* PROBLEM: Start at the line below containing "Calculations on ordered AgGaSe<sub>0.5</sub>S<sub>1.5</sub>" and stop at the line containing "Calculations on Ca2TiO4". Repeat every line of that stretch exactly, and nothing outside it.

Collected data:
BEGIN
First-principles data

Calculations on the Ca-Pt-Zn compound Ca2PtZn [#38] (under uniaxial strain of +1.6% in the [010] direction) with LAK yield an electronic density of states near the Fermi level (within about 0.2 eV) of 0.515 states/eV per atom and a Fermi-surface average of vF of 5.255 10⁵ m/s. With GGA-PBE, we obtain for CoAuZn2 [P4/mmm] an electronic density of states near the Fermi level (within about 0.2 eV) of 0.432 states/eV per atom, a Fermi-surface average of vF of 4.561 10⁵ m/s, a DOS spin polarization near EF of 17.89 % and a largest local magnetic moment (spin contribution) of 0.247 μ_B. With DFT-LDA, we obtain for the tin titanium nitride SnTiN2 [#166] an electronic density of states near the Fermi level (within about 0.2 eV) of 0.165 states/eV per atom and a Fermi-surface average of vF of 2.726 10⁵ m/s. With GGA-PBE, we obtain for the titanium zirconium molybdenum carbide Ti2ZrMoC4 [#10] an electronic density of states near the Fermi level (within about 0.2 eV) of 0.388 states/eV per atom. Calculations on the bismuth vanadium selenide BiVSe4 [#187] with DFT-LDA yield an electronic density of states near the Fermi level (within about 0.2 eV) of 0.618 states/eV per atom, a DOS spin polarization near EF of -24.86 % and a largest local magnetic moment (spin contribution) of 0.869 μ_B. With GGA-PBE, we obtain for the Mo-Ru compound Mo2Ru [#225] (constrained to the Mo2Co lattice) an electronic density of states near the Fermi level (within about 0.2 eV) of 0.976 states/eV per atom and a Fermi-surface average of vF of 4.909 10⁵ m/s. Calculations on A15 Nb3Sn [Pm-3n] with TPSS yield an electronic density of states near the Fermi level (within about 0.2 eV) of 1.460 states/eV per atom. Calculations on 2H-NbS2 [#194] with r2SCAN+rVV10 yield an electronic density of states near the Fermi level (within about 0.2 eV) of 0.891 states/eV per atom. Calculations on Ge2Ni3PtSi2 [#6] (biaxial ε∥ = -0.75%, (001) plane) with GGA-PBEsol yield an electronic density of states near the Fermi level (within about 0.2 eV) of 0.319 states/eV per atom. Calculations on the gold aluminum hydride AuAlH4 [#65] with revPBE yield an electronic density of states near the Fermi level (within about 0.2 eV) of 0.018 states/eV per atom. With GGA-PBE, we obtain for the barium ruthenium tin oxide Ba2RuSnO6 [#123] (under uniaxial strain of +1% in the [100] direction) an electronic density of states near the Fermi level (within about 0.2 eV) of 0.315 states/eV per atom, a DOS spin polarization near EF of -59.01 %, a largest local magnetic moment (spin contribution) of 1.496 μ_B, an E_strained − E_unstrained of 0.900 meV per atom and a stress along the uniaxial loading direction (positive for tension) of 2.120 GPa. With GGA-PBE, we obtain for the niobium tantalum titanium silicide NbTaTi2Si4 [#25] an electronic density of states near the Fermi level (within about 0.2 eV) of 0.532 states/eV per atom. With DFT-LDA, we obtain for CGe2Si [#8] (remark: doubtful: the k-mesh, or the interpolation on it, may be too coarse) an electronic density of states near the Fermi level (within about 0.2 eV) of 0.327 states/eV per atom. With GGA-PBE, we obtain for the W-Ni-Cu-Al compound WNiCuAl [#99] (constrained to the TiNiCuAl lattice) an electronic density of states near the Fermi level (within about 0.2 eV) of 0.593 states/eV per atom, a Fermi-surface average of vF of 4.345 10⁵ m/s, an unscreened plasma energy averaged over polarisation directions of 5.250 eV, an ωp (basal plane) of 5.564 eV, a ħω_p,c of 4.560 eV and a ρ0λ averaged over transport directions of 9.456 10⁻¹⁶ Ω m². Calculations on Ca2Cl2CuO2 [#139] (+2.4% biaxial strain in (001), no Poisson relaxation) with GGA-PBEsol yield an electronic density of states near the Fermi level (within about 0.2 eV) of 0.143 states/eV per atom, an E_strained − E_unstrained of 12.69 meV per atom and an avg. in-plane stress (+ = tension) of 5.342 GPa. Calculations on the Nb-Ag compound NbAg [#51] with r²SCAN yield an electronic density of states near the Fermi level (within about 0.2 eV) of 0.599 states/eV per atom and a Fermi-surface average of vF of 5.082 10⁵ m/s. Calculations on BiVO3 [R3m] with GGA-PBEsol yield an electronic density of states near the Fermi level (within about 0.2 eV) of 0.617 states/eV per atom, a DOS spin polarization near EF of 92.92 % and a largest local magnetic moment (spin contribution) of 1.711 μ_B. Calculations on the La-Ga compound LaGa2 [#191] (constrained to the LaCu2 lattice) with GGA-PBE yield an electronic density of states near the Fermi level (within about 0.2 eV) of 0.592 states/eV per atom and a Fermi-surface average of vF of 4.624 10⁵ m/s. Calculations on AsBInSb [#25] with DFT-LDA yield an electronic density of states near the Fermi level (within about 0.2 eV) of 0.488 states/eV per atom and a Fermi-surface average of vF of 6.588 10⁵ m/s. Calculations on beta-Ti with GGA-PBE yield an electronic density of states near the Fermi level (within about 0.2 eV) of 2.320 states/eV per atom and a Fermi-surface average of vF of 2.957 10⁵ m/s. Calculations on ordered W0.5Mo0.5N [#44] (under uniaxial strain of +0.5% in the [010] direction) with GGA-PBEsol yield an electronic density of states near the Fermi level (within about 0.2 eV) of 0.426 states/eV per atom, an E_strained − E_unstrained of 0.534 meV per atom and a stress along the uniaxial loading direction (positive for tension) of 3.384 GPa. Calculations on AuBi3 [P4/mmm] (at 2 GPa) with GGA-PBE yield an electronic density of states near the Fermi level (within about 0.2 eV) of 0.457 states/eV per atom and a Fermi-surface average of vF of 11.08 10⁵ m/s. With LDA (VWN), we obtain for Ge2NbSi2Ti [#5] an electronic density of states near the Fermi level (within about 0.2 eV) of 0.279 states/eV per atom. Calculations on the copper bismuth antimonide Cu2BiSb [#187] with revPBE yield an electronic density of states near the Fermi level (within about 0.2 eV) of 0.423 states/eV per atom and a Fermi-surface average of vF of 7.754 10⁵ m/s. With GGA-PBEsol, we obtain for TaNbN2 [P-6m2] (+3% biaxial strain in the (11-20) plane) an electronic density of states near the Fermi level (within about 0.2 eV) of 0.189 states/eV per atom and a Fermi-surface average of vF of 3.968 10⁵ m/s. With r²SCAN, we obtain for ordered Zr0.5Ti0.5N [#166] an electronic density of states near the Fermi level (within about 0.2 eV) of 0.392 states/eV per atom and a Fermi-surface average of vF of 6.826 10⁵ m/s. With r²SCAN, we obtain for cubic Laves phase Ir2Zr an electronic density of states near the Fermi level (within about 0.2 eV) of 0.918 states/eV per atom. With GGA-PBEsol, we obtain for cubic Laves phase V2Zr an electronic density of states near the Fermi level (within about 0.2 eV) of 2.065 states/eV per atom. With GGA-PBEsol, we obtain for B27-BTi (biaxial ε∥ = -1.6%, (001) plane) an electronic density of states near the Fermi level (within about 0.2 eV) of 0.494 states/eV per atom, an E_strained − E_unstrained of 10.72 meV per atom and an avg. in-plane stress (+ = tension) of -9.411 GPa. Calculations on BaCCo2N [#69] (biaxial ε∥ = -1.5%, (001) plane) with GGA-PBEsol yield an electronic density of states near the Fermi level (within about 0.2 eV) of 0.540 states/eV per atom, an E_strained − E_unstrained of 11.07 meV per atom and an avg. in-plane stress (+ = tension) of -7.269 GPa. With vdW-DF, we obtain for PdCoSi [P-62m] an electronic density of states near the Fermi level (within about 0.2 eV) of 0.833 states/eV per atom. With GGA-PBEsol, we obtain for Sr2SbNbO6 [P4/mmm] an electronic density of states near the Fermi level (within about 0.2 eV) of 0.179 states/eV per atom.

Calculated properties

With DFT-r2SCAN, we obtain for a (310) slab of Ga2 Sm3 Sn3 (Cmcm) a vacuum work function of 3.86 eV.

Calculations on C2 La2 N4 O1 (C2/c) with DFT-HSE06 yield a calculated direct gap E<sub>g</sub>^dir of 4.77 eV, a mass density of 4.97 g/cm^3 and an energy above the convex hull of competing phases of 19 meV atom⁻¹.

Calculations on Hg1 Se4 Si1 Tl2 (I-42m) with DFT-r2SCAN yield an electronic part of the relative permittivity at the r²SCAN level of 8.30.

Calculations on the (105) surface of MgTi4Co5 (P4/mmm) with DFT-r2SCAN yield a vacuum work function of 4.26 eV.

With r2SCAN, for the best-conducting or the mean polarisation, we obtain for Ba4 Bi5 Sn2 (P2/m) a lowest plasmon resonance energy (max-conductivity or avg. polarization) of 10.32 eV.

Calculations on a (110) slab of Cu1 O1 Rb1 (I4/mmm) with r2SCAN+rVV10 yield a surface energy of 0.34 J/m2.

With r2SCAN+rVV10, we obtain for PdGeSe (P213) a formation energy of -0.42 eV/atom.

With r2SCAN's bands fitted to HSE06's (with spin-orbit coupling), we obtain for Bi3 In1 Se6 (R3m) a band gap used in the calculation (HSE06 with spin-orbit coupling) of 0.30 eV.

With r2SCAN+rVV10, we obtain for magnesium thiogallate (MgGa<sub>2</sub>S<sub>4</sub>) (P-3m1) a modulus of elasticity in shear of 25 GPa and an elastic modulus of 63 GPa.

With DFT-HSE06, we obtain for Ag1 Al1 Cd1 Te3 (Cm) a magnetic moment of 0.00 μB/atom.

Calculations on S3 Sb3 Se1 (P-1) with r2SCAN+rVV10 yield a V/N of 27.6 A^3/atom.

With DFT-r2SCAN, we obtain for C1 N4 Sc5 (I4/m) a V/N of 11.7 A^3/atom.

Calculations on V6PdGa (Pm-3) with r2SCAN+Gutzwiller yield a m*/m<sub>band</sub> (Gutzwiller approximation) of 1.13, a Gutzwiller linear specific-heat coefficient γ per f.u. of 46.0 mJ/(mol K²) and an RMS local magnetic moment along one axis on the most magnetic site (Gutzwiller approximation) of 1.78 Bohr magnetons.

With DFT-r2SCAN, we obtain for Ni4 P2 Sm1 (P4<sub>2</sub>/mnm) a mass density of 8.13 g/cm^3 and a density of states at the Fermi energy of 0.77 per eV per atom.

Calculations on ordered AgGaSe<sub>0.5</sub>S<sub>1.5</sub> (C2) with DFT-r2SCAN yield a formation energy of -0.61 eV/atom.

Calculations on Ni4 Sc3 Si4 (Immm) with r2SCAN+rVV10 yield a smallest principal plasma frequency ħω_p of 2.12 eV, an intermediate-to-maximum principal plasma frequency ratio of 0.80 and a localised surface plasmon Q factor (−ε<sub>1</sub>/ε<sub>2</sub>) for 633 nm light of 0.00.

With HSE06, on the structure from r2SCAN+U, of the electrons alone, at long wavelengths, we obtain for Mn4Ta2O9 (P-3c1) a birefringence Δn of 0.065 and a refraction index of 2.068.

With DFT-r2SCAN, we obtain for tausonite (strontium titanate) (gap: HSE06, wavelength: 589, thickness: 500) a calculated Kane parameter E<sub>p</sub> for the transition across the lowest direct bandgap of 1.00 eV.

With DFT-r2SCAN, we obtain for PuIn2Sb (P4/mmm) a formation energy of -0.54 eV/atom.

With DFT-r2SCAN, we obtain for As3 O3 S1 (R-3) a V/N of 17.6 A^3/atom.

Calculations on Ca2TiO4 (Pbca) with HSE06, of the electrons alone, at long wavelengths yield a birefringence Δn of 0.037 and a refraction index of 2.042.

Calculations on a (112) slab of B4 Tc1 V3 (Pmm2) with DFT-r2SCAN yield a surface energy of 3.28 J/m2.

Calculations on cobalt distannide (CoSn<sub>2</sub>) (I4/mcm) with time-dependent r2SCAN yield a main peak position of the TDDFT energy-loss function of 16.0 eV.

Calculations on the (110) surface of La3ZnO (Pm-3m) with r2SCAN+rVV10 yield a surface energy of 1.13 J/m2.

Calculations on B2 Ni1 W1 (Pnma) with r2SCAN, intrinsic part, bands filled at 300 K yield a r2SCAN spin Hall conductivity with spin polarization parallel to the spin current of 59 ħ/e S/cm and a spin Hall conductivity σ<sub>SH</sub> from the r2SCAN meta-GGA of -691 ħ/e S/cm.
END
* SOLUTION FOR THIS TASK:
Calculations on ordered AgGaSe<sub>0.5</sub>S<sub>1.5</sub> (C2) with DFT-r2SCAN yield a formation energy of -0.61 eV/atom.

Calculations on Ni4 Sc3 Si4 (Immm) with r2SCAN+rVV10 yield a smallest principal plasma frequency ħω_p of 2.12 eV, an intermediate-to-maximum principal plasma frequency ratio of 0.80 and a localised surface plasmon Q factor (−ε<sub>1</sub>/ε<sub>2</sub>) for 633 nm light of 0.00.

With HSE06, on the structure from r2SCAN+U, of the electrons alone, at long wavelengths, we obtain for Mn4Ta2O9 (P-3c1) a birefringence Δn of 0.065 and a refraction index of 2.068.

With DFT-r2SCAN, we obtain for tausonite (strontium titanate) (gap: HSE06, wavelength: 589, thickness: 500) a calculated Kane parameter E<sub>p</sub> for the transition across the lowest direct bandgap of 1.00 eV.

With DFT-r2SCAN, we obtain for PuIn2Sb (P4/mmm) a formation energy of -0.54 eV/atom.

With DFT-r2SCAN, we obtain for As3 O3 S1 (R-3) a V/N of 17.6 A^3/atom.

Calculations on Ca2TiO4 (Pbca) with HSE06, of the electrons alone, at long wavelengths yield a birefringence Δn of 0.037 and a refraction index of 2.042.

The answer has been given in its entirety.